Task goal: In the listing below, locate the line that contains "[a collision-limit estimate on r2SCAN-D4//PBE0-D3(BJ)" and the line that contains "When interstitial H". Restate word for word those two lines and every line between them, and nothing else.

Extracted information:
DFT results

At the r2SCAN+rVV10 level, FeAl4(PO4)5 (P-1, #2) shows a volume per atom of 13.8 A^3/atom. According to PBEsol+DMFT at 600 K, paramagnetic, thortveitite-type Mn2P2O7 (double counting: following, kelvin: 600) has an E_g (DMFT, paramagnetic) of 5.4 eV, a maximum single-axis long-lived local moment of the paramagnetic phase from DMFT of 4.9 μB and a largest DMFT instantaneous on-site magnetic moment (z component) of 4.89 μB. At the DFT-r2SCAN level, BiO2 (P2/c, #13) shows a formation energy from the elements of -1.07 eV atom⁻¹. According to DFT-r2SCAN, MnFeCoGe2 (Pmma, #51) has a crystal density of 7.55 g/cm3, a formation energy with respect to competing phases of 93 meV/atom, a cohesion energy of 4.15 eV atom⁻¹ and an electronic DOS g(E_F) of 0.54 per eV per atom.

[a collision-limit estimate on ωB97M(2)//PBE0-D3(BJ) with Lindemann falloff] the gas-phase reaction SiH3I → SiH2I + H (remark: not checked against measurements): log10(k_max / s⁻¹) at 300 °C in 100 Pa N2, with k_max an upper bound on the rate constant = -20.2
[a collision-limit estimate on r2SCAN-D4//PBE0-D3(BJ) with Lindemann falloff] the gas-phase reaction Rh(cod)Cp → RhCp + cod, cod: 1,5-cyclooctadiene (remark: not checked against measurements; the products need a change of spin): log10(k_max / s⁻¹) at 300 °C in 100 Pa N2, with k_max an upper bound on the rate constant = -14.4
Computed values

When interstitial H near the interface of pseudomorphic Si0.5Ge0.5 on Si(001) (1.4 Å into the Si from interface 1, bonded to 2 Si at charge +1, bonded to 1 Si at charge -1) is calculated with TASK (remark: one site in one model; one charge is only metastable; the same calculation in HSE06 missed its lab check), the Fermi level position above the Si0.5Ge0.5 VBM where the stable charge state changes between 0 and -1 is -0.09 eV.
--
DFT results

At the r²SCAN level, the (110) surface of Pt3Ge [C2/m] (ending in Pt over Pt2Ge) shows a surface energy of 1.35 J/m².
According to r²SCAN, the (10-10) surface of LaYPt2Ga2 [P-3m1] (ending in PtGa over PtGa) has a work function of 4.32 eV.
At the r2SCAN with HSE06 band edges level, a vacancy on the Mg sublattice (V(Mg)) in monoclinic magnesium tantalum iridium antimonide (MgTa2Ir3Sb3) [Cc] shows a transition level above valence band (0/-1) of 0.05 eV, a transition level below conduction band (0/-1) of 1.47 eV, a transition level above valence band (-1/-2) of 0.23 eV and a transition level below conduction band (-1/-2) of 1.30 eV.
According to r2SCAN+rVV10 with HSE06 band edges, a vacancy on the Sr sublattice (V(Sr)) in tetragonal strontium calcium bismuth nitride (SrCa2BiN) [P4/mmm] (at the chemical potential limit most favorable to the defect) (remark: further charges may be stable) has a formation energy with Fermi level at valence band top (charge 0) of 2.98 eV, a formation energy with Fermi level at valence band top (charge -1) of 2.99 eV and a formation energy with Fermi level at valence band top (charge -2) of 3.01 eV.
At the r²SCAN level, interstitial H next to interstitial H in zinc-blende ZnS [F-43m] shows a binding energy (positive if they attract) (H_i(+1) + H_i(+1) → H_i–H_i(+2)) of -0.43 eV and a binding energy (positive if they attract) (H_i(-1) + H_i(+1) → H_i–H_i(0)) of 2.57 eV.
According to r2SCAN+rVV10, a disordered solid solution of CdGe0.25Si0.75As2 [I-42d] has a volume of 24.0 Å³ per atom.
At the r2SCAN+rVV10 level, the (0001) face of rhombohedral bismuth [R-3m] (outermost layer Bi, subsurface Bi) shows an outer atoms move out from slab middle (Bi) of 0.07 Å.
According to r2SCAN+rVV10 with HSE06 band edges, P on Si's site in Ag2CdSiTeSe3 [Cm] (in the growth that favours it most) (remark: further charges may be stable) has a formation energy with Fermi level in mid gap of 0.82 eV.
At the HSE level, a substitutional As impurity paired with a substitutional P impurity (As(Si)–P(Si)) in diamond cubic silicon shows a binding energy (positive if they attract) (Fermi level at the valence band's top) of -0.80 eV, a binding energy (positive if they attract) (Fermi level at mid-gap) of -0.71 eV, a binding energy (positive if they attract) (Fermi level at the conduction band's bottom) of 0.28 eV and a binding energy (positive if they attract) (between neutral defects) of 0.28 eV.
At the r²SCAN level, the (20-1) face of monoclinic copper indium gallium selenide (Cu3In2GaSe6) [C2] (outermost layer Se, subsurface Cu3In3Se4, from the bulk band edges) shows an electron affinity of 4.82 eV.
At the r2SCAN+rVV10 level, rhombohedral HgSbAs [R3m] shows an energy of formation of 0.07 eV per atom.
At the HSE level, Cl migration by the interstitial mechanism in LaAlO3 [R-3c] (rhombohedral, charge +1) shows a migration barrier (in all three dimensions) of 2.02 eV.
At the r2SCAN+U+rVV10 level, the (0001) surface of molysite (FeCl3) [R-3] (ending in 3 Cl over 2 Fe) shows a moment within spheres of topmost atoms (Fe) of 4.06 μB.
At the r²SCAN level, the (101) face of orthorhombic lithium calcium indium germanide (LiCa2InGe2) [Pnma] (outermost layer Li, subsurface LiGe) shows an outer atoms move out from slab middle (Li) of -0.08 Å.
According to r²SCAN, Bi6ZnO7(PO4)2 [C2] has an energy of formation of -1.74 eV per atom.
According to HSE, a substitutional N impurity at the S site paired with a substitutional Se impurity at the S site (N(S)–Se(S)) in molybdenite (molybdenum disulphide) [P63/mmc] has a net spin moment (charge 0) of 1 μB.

Final answer:
[a collision-limit estimate on r2SCAN-D4//PBE0-D3(BJ) with Lindemann falloff] the gas-phase reaction Rh(cod)Cp → RhCp + cod, cod: 1,5-cyclooctadiene (remark: not checked against measurements; the products need a change of spin): log10(k_max / s⁻¹) at 300 °C in 100 Pa N2, with k_max an upper bound on the rate constant = -14.4
Computed values

When interstitial H near the interface of pseudomorphic Si0.5Ge0.5 on Si(001) (1.4 Å into the Si from interface 1, bonded to 2 Si at charge +1, bonded to 1 Si at charge -1) is calculated with TASK (remark: one site in one model; one charge is only metastable; the same calculation in HSE06 missed its lab check), the Fermi level position above the Si0.5Ge0.5 VBM where the stable charge state changes between 0 and -1 is -0.09 eV.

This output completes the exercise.